(To do): Go to the line containing "for gaseous IrF2(NH2)" in the records below and print it and every following line exactly, on through the line containing "eV) 5.5e-14 m³/s", then stop.

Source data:

━━━━━━━━━━━━━━━━━━━━━━━━━━━━━━

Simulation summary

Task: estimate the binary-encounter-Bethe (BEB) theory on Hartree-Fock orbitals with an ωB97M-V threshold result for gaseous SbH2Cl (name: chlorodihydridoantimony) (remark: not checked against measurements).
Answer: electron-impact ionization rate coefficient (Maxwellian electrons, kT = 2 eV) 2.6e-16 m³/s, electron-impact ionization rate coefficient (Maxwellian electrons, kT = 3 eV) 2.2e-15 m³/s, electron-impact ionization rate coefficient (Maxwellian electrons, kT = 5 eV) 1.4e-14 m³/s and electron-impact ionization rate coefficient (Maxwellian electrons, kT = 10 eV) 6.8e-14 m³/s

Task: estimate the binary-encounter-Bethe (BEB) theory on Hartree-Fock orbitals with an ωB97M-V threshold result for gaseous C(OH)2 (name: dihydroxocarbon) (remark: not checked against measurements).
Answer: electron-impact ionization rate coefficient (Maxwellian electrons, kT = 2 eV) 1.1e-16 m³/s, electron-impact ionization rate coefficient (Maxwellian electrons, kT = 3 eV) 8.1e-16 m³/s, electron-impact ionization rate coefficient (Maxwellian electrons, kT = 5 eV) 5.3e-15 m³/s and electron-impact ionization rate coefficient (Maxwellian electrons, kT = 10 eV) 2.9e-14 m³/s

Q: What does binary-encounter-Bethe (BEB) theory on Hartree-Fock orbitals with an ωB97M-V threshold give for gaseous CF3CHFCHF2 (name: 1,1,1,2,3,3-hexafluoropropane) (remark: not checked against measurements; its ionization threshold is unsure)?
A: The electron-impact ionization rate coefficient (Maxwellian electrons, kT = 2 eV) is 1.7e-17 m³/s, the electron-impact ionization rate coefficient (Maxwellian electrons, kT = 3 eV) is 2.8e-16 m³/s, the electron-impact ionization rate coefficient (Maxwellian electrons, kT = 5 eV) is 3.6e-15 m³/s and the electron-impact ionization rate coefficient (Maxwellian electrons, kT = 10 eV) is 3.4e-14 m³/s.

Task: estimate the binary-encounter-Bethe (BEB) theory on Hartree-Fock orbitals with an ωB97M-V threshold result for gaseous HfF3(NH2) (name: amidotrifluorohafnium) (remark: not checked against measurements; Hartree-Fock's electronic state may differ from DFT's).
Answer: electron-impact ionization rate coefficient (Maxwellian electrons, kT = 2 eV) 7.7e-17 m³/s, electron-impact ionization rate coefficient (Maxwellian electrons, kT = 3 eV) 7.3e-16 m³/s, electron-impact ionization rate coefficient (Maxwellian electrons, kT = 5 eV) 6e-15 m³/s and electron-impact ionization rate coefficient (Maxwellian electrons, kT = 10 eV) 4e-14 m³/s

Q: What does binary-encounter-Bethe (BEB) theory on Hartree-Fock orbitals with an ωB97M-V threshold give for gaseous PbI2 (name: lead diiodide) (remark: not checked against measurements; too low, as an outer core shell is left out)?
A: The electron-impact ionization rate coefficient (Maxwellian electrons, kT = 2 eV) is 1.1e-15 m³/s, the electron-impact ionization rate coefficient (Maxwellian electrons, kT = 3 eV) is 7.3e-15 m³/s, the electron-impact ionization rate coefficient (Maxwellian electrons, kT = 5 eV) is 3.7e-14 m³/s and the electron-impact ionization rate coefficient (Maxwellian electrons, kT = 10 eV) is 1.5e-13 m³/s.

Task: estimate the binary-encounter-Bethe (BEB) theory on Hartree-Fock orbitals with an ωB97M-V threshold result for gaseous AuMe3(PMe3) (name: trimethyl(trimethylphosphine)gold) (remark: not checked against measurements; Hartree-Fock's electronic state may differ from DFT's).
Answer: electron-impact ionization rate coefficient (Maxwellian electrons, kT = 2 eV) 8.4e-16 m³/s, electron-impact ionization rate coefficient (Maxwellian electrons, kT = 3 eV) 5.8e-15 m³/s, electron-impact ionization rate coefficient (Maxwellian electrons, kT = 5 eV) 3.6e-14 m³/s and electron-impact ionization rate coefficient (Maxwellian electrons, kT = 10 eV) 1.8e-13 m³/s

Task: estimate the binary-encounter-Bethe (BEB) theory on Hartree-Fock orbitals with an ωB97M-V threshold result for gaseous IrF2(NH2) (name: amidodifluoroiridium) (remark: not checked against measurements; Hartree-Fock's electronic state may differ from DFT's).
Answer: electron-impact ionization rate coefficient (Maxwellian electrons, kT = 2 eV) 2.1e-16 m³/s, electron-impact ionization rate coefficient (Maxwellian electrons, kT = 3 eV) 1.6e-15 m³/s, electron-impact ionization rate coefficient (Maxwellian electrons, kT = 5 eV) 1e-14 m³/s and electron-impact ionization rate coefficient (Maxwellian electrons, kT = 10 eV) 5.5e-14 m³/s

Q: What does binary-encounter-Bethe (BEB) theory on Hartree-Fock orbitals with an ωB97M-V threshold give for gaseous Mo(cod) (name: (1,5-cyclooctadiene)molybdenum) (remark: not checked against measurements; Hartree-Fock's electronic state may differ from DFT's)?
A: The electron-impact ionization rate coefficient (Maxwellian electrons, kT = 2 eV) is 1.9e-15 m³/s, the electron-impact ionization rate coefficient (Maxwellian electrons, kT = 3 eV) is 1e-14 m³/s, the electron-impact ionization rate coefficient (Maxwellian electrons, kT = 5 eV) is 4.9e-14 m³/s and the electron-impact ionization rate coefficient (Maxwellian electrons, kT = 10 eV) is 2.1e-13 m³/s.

━━━━━━━━━━━━━━━━━━━━━━━━━━━━━━

(Solution to the problem):
Task: estimate the binary-encounter-Bethe (BEB) theory on Hartree-Fock orbitals with an ωB97M-V threshold result for gaseous IrF2(NH2) (name: amidodifluoroiridium) (remark: not checked against measurements; Hartree-Fock's electronic state may differ from DFT's).
Answer: electron-impact ionization rate coefficient (Maxwellian electrons, kT = 2 eV) 2.1e-16 m³/s, electron-impact ionization rate coefficient (Maxwellian electrons, kT = 3 eV) 1.6e-15 m³/s, electron-impact ionization rate coefficient (Maxwellian electrons, kT = 5 eV) 1e-14 m³/s and electron-impact ionization rate coefficient (Maxwellian electrons, kT = 10 eV) 5.5e-14 m³/s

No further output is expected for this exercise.